*Instructions to follow*
For the listing below, how many lines contain the word "biaxial"? Answer with only that figure.

# # # #

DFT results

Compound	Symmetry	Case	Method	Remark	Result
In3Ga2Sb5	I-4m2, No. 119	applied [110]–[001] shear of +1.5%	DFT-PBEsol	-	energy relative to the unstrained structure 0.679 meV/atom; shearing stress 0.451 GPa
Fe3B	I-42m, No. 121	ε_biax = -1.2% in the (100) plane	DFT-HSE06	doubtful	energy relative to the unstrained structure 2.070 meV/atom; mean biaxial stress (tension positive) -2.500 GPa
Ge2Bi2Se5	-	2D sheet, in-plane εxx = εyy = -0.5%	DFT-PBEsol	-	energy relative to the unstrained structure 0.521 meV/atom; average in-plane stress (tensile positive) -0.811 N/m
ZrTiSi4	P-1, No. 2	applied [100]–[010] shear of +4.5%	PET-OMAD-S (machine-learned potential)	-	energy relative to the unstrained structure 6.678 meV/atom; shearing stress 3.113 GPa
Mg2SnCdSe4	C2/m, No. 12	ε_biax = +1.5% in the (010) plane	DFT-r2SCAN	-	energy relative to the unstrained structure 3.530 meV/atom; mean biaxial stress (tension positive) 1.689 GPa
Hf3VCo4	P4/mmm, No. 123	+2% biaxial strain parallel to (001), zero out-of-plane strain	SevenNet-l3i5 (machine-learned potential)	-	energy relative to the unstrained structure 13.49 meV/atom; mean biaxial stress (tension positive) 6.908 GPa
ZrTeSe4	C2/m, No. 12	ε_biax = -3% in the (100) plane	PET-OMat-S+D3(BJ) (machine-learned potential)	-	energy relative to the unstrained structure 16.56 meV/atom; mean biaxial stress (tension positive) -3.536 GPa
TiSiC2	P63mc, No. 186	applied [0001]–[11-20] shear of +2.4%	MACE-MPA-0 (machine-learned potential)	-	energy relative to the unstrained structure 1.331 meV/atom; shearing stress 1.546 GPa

# # # #

*Answer space*
4